[Task instructions]:
Write the records out again in full, word for word.

■ ■ ■

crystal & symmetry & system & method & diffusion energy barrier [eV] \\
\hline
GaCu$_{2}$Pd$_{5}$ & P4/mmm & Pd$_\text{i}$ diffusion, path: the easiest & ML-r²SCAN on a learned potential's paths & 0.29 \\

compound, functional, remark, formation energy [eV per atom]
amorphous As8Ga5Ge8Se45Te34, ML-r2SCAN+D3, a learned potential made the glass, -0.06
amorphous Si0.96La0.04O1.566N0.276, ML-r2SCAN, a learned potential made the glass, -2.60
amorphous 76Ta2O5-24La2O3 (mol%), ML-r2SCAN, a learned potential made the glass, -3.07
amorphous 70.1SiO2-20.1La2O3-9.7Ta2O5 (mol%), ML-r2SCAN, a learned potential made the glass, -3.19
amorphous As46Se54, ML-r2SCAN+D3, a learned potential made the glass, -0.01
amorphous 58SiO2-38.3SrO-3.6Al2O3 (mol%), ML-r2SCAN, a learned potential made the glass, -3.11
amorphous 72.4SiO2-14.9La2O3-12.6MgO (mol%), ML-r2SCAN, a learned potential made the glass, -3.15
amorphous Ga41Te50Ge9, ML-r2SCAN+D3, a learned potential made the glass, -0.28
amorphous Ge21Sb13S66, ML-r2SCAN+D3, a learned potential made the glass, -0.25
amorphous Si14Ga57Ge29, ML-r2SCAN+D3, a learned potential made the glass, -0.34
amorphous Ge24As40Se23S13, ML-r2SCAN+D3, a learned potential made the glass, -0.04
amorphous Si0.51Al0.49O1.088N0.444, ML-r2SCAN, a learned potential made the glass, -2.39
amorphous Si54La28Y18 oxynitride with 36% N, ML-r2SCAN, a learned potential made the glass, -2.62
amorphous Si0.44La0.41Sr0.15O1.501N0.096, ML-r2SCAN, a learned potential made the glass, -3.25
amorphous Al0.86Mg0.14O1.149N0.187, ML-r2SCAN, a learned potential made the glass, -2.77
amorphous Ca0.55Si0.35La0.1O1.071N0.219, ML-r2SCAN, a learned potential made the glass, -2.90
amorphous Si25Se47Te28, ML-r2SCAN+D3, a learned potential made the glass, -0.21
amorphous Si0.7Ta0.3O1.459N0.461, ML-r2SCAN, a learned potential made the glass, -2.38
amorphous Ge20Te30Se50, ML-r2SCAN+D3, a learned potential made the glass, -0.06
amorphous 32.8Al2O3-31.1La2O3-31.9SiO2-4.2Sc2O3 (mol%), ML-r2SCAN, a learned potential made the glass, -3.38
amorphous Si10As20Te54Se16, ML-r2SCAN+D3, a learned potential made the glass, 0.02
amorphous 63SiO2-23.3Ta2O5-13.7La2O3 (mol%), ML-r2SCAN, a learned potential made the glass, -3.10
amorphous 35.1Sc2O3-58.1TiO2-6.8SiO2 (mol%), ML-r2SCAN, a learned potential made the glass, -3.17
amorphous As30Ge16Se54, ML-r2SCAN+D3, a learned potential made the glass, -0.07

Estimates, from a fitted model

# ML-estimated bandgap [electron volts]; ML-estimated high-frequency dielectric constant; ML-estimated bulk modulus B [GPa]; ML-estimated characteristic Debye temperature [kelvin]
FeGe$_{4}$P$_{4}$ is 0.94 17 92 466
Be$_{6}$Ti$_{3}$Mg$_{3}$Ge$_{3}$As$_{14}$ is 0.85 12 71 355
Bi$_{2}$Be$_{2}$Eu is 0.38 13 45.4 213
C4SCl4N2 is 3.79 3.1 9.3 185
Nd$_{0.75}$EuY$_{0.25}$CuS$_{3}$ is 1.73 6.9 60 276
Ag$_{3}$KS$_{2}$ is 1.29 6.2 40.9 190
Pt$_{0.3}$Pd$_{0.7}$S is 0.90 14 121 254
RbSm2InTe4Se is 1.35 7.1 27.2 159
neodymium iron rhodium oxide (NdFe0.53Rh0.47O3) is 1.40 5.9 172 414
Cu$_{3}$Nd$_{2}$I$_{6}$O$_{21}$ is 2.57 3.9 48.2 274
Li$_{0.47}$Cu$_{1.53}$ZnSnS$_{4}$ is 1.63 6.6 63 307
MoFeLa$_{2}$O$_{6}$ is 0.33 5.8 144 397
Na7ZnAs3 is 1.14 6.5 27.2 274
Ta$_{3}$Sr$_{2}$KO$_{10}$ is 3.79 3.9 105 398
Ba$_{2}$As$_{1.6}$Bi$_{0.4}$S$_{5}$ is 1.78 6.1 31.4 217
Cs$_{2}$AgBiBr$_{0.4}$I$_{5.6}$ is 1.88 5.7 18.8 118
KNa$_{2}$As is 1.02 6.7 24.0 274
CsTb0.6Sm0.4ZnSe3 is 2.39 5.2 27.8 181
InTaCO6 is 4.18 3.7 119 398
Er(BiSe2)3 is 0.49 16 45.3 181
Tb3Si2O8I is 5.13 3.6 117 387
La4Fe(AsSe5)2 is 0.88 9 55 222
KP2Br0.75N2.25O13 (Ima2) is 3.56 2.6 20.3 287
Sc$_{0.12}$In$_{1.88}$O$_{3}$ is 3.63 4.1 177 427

■ ■ ■

[Response to this exercise]:
crystal & symmetry & system & method & diffusion energy barrier [eV] \\
\hline
GaCu$_{2}$Pd$_{5}$ & P4/mmm & Pd$_\text{i}$ diffusion, path: the easiest & ML-r²SCAN on a learned potential's paths & 0.29 \\

compound, functional, remark, formation energy [eV per atom]
amorphous As8Ga5Ge8Se45Te34, ML-r2SCAN+D3, a learned potential made the glass, -0.06
amorphous Si0.96La0.04O1.566N0.276, ML-r2SCAN, a learned potential made the glass, -2.60
amorphous 76Ta2O5-24La2O3 (mol%), ML-r2SCAN, a learned potential made the glass, -3.07
amorphous 70.1SiO2-20.1La2O3-9.7Ta2O5 (mol%), ML-r2SCAN, a learned potential made the glass, -3.19
amorphous As46Se54, ML-r2SCAN+D3, a learned potential made the glass, -0.01
amorphous 58SiO2-38.3SrO-3.6Al2O3 (mol%), ML-r2SCAN, a learned potential made the glass, -3.11
amorphous 72.4SiO2-14.9La2O3-12.6MgO (mol%), ML-r2SCAN, a learned potential made the glass, -3.15
amorphous Ga41Te50Ge9, ML-r2SCAN+D3, a learned potential made the glass, -0.28
amorphous Ge21Sb13S66, ML-r2SCAN+D3, a learned potential made the glass, -0.25
amorphous Si14Ga57Ge29, ML-r2SCAN+D3, a learned potential made the glass, -0.34
amorphous Ge24As40Se23S13, ML-r2SCAN+D3, a learned potential made the glass, -0.04
amorphous Si0.51Al0.49O1.088N0.444, ML-r2SCAN, a learned potential made the glass, -2.39
amorphous Si54La28Y18 oxynitride with 36% N, ML-r2SCAN, a learned potential made the glass, -2.62
amorphous Si0.44La0.41Sr0.15O1.501N0.096, ML-r2SCAN, a learned potential made the glass, -3.25
amorphous Al0.86Mg0.14O1.149N0.187, ML-r2SCAN, a learned potential made the glass, -2.77
amorphous Ca0.55Si0.35La0.1O1.071N0.219, ML-r2SCAN, a learned potential made the glass, -2.90
amorphous Si25Se47Te28, ML-r2SCAN+D3, a learned potential made the glass, -0.21
amorphous Si0.7Ta0.3O1.459N0.461, ML-r2SCAN, a learned potential made the glass, -2.38
amorphous Ge20Te30Se50, ML-r2SCAN+D3, a learned potential made the glass, -0.06
amorphous 32.8Al2O3-31.1La2O3-31.9SiO2-4.2Sc2O3 (mol%), ML-r2SCAN, a learned potential made the glass, -3.38
amorphous Si10As20Te54Se16, ML-r2SCAN+D3, a learned potential made the glass, 0.02
amorphous 63SiO2-23.3Ta2O5-13.7La2O3 (mol%), ML-r2SCAN, a learned potential made the glass, -3.10
amorphous 35.1Sc2O3-58.1TiO2-6.8SiO2 (mol%), ML-r2SCAN, a learned potential made the glass, -3.17
amorphous As30Ge16Se54, ML-r2SCAN+D3, a learned potential made the glass, -0.07

Estimates, from a fitted model

# ML-estimated bandgap [electron volts]; ML-estimated high-frequency dielectric constant; ML-estimated bulk modulus B [GPa]; ML-estimated characteristic Debye temperature [kelvin]
FeGe$_{4}$P$_{4}$ is 0.94 17 92 466
Be$_{6}$Ti$_{3}$Mg$_{3}$Ge$_{3}$As$_{14}$ is 0.85 12 71 355
Bi$_{2}$Be$_{2}$Eu is 0.38 13 45.4 213
C4SCl4N2 is 3.79 3.1 9.3 185
Nd$_{0.75}$EuY$_{0.25}$CuS$_{3}$ is 1.73 6.9 60 276
Ag$_{3}$KS$_{2}$ is 1.29 6.2 40.9 190
Pt$_{0.3}$Pd$_{0.7}$S is 0.90 14 121 254
RbSm2InTe4Se is 1.35 7.1 27.2 159
neodymium iron rhodium oxide (NdFe0.53Rh0.47O3) is 1.40 5.9 172 414
Cu$_{3}$Nd$_{2}$I$_{6}$O$_{21}$ is 2.57 3.9 48.2 274
Li$_{0.47}$Cu$_{1.53}$ZnSnS$_{4}$ is 1.63 6.6 63 307
MoFeLa$_{2}$O$_{6}$ is 0.33 5.8 144 397
Na7ZnAs3 is 1.14 6.5 27.2 274
Ta$_{3}$Sr$_{2}$KO$_{10}$ is 3.79 3.9 105 398
Ba$_{2}$As$_{1.6}$Bi$_{0.4}$S$_{5}$ is 1.78 6.1 31.4 217
Cs$_{2}$AgBiBr$_{0.4}$I$_{5.6}$ is 1.88 5.7 18.8 118
KNa$_{2}$As is 1.02 6.7 24.0 274
CsTb0.6Sm0.4ZnSe3 is 2.39 5.2 27.8 181
InTaCO6 is 4.18 3.7 119 398
Er(BiSe2)3 is 0.49 16 45.3 181
Tb3Si2O8I is 5.13 3.6 117 387
La4Fe(AsSe5)2 is 0.88 9 55 222
KP2Br0.75N2.25O13 (Ima2) is 3.56 2.6 20.3 287
Sc$_{0.12}$In$_{1.88}$O$_{3}$ is 3.63 4.1 177 427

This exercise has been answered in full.